_What this task involves:_ Transcribe the entries, keeping every character the same.

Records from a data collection
formula & system & theory & remark & result \\
\hline
hydroxylated α-cristobalite SiO$_2$(101) (single silanols, 4.9 OH/nm²) & C atom (in C6H16MoN3; bonded to 3 H and N; one of 2 alike) of the adsorbed product of the step O-Mo(NtBu)2(NMe2)* → O-Mo(NtBu)(NMe2)(NH)* + Me2C=CH2 (earlier: Mo(NtBu)2(NMe2)2 binds at O-H and loses NMe2 as HNMe2), adsorbed at a surface density of 0.61 × 10¹⁴ per cm² & HSE06 ΔSCF on r2SCAN+rVV10 geometries & its lab check passed, but had no case like this; the product may have lower forms & C 1s XPS binding energy referred to the vacuum level of the surface before adsorption and calibrated to a single measured peak 291.38 eV \\
gaseous isopropylamine (iPrNH2) & C atom (bonded to H, N and 2 C), isolated molecular species & RPBE ΔSCF on r2SCAN+rVV10 geometries & - & E$_B$(C 1s) (E$_{vac}$ = 0, calibrated to one experimental line) 291.42 eV; C 1s binding energy shift relative to C bonded to 4 H in gas-phase CH$_4$ 0.58 eV \\
OH- and H-passivated Si(100)-2×1 (one of each per dimer, OH lining one side of the row and H the other) & C atom (in C5H8O2; bonded to 3 H and C; one of 2 alike) of reacted acetylacetone (enol) (inserted into a surface Si-Si bond), adsorbed at a surface density of 0.85 × 10¹⁴ per cm² & r2SCAN ΔSCF on r2SCAN+rVV10 geometries & other products may be lower & C 1s XPS binding energy referred to the vacuum level of the surface before adsorption and calibrated to a single measured peak 289.02 eV \\
gaseous N,N'-dimethyl-2,4-pentanediimine (enamine) (Hnacnac) & C atom (bonded to 3 H and N; C-N 1.45 Å), isolated molecular species & RPBE ΔSCF on r2SCAN+rVV10 geometries & - & E$_B$(C 1s) (E$_{vac}$ = 0, calibrated to one experimental line) 290.58 eV; C 1s binding energy shift relative to C bonded to 4 H in gas-phase CH$_4$ -0.26 eV \\
amorphous Al2O3 with 7.2 F per nm² & C atom (in CH3; bonded to 3 H, and to Al of the surface) of reacted AlMe3 (split into C2H6Al (on F) and CH3 (on Al)), coverage 0.90 per nm² & HSE06 ΔSCF on r2SCAN+rVV10 geometries & its lab check passed, but had no case like this; one small patch, and a learned potential made the glass; the surface is metastable, as it has a lower form; other products may be lower & C 1s XPS binding energy referred to the vacuum level of the surface before adsorption and calibrated to a single measured peak 289.87 eV \\
bare (111)-oriented iridium surface & C atom (bonded to 3 H and Al, and to Ir of the surface) of intact adsorbed AlMe2(OiPr), adsorbed at a surface density of 0.98 × 10¹⁴ per cm² & RPBE ΔSCF on r2SCAN+rVV10 geometries & its lab check passed, but had no case like this; partly dissociated, with a bond stretched by over 18% & C 1s BE (vs. E$_F$, one-point calibration to experiment) 283.69 eV \\
bare (110)-oriented tungsten surface & C atom (in C8H24N4Ta; bonded to 3 H and N; C-N 1.46 Å) of reacted Ta(NMe2)5 (split into C8H24N4Ta (on W) and C2H6N (on W)), adsorbed at a surface density of 0.88 × 10¹⁴ per cm² & RPBE ΔSCF on r2SCAN+rVV10 geometries & its lab check passed, but had no case like this; other products may be lower & C 1s BE (vs. E$_F$, one-point calibration to experiment) 285.50 eV \\
hydroxylated monoclinic HfO2(-111), with 2.3 terminal OH and 2.3 bridging OH per nm² & C atom (in C6H18HfN3O3; bonded to 2 H, N and O) of the adsorbed product of the step O-Hf(NMe2)3* + O3 → O-Hf(NMe2)2(NMeCH2-OOOH)* (earlier: Hf(NMe2)4 binds at O-H and loses NMe2 as HNMe2), coverage 0.76 per nm² & PBEsol ΔSCF on r2SCAN+rVV10 geometries & its lab check passed, but had no case like this; the product may have lower forms & C 1s XPS binding energy referred to the vacuum level of the surface before adsorption and calibrated to a single measured peak 291.63 eV \\
bare (111)-oriented platinum surface & C atom (in C9H9O3Ru; bonded to O and Ru) of the adsorbed product of the step Ru(dmbd)(CO)3 → C9H9O3Ru* + H* (Ru(dmbd)(CO)3 dissociates at a C-H bond of one of the diene's methyls; dmbd = 2,3-dimethylbutadiene), adsorbed at a surface density of 0.94 × 10¹⁴ per cm² & PBEsol ΔSCF on r2SCAN+rVV10 geometries & its lab check passed, but had no case like this; the program warned about the relaxation's electronic state; the product may have lower forms & C 1s BE (vs. E$_F$, one-point calibration to experiment) 286.38 eV \\
β-Si3N4(0001) with 6.0 F and 6.0 NH per nm² & C atom (in C4H12HfO4; bonded to 3 H and O; C-O 1.45 Å) of reacted Hf(OMe)4 (turned into C4H12FHfO4 (with F from the slab, on Si)), adsorbed at a surface density of 0.67 × 10¹⁴ per cm² & HSE06 ΔSCF on r2SCAN+rVV10 geometries & its lab check passed, but had no case like this; other products may be lower & C 1s XPS binding energy referred to the vacuum level of the surface before adsorption and calibrated to a single measured peak 292.00 eV \\
bare NiAl(110) & C atom (bonded to O and W, and to Ni of the surface; one of 2 alike) of intact adsorbed W(CO)6, coverage 1.08 per nm² & RPBE ΔSCF on r2SCAN+rVV10 geometries & its lab check passed, but had no case like this; at best metastable, as a reacted form is lower & C 1s BE (vs. E$_F$, one-point calibration to experiment) 285.35 eV \\
clean ($\bar{1}$11) face of ZrO$_2$ in the monoclinic phase & C atom (in C3H9Si; bonded to 3 H and Si; one of 3 alike) of reacted SiMe3Cl (split into C3H9Si (on O) and Cl (on Zr)), adsorbed at a surface density of 0.75 × 10¹⁴ per cm² & r2SCAN ΔSCF on r2SCAN+rVV10 geometries & its lab check passed, but had no case like this; other products may be lower & C 1s XPS binding energy referred to the vacuum level of the surface before adsorption and calibrated to a single measured peak 289.38 eV \\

_Response for this exercise:_
formula & system & theory & remark & result \\
\hline
hydroxylated α-cristobalite SiO$_2$(101) (single silanols, 4.9 OH/nm²) & C atom (in C6H16MoN3; bonded to 3 H and N; one of 2 alike) of the adsorbed product of the step O-Mo(NtBu)2(NMe2)* → O-Mo(NtBu)(NMe2)(NH)* + Me2C=CH2 (earlier: Mo(NtBu)2(NMe2)2 binds at O-H and loses NMe2 as HNMe2), adsorbed at a surface density of 0.61 × 10¹⁴ per cm² & HSE06 ΔSCF on r2SCAN+rVV10 geometries & its lab check passed, but had no case like this; the product may have lower forms & C 1s XPS binding energy referred to the vacuum level of the surface before adsorption and calibrated to a single measured peak 291.38 eV \\
gaseous isopropylamine (iPrNH2) & C atom (bonded to H, N and 2 C), isolated molecular species & RPBE ΔSCF on r2SCAN+rVV10 geometries & - & E$_B$(C 1s) (E$_{vac}$ = 0, calibrated to one experimental line) 291.42 eV; C 1s binding energy shift relative to C bonded to 4 H in gas-phase CH$_4$ 0.58 eV \\
OH- and H-passivated Si(100)-2×1 (one of each per dimer, OH lining one side of the row and H the other) & C atom (in C5H8O2; bonded to 3 H and C; one of 2 alike) of reacted acetylacetone (enol) (inserted into a surface Si-Si bond), adsorbed at a surface density of 0.85 × 10¹⁴ per cm² & r2SCAN ΔSCF on r2SCAN+rVV10 geometries & other products may be lower & C 1s XPS binding energy referred to the vacuum level of the surface before adsorption and calibrated to a single measured peak 289.02 eV \\
gaseous N,N'-dimethyl-2,4-pentanediimine (enamine) (Hnacnac) & C atom (bonded to 3 H and N; C-N 1.45 Å), isolated molecular species & RPBE ΔSCF on r2SCAN+rVV10 geometries & - & E$_B$(C 1s) (E$_{vac}$ = 0, calibrated to one experimental line) 290.58 eV; C 1s binding energy shift relative to C bonded to 4 H in gas-phase CH$_4$ -0.26 eV \\
amorphous Al2O3 with 7.2 F per nm² & C atom (in CH3; bonded to 3 H, and to Al of the surface) of reacted AlMe3 (split into C2H6Al (on F) and CH3 (on Al)), coverage 0.90 per nm² & HSE06 ΔSCF on r2SCAN+rVV10 geometries & its lab check passed, but had no case like this; one small patch, and a learned potential made the glass; the surface is metastable, as it has a lower form; other products may be lower & C 1s XPS binding energy referred to the vacuum level of the surface before adsorption and calibrated to a single measured peak 289.87 eV \\
bare (111)-oriented iridium surface & C atom (bonded to 3 H and Al, and to Ir of the surface) of intact adsorbed AlMe2(OiPr), adsorbed at a surface density of 0.98 × 10¹⁴ per cm² & RPBE ΔSCF on r2SCAN+rVV10 geometries & its lab check passed, but had no case like this; partly dissociated, with a bond stretched by over 18% & C 1s BE (vs. E$_F$, one-point calibration to experiment) 283.69 eV \\
bare (110)-oriented tungsten surface & C atom (in C8H24N4Ta; bonded to 3 H and N; C-N 1.46 Å) of reacted Ta(NMe2)5 (split into C8H24N4Ta (on W) and C2H6N (on W)), adsorbed at a surface density of 0.88 × 10¹⁴ per cm² & RPBE ΔSCF on r2SCAN+rVV10 geometries & its lab check passed, but had no case like this; other products may be lower & C 1s BE (vs. E$_F$, one-point calibration to experiment) 285.50 eV \\
hydroxylated monoclinic HfO2(-111), with 2.3 terminal OH and 2.3 bridging OH per nm² & C atom (in C6H18HfN3O3; bonded to 2 H, N and O) of the adsorbed product of the step O-Hf(NMe2)3* + O3 → O-Hf(NMe2)2(NMeCH2-OOOH)* (earlier: Hf(NMe2)4 binds at O-H and loses NMe2 as HNMe2), coverage 0.76 per nm² & PBEsol ΔSCF on r2SCAN+rVV10 geometries & its lab check passed, but had no case like this; the product may have lower forms & C 1s XPS binding energy referred to the vacuum level of the surface before adsorption and calibrated to a single measured peak 291.63 eV \\
bare (111)-oriented platinum surface & C atom (in C9H9O3Ru; bonded to O and Ru) of the adsorbed product of the step Ru(dmbd)(CO)3 → C9H9O3Ru* + H* (Ru(dmbd)(CO)3 dissociates at a C-H bond of one of the diene's methyls; dmbd = 2,3-dimethylbutadiene), adsorbed at a surface density of 0.94 × 10¹⁴ per cm² & PBEsol ΔSCF on r2SCAN+rVV10 geometries & its lab check passed, but had no case like this; the program warned about the relaxation's electronic state; the product may have lower forms & C 1s BE (vs. E$_F$, one-point calibration to experiment) 286.38 eV \\
β-Si3N4(0001) with 6.0 F and 6.0 NH per nm² & C atom (in C4H12HfO4; bonded to 3 H and O; C-O 1.45 Å) of reacted Hf(OMe)4 (turned into C4H12FHfO4 (with F from the slab, on Si)), adsorbed at a surface density of 0.67 × 10¹⁴ per cm² & HSE06 ΔSCF on r2SCAN+rVV10 geometries & its lab check passed, but had no case like this; other products may be lower & C 1s XPS binding energy referred to the vacuum level of the surface before adsorption and calibrated to a single measured peak 292.00 eV \\
bare NiAl(110) & C atom (bonded to O and W, and to Ni of the surface; one of 2 alike) of intact adsorbed W(CO)6, coverage 1.08 per nm² & RPBE ΔSCF on r2SCAN+rVV10 geometries & its lab check passed, but had no case like this; at best metastable, as a reacted form is lower & C 1s BE (vs. E$_F$, one-point calibration to experiment) 285.35 eV \\
clean ($\bar{1}$11) face of ZrO$_2$ in the monoclinic phase & C atom (in C3H9Si; bonded to 3 H and Si; one of 3 alike) of reacted SiMe3Cl (split into C3H9Si (on O) and Cl (on Zr)), adsorbed at a surface density of 0.75 × 10¹⁴ per cm² & r2SCAN ΔSCF on r2SCAN+rVV10 geometries & its lab check passed, but had no case like this; other products may be lower & C 1s XPS binding energy referred to the vacuum level of the surface before adsorption and calibrated to a single measured peak 289.38 eV \\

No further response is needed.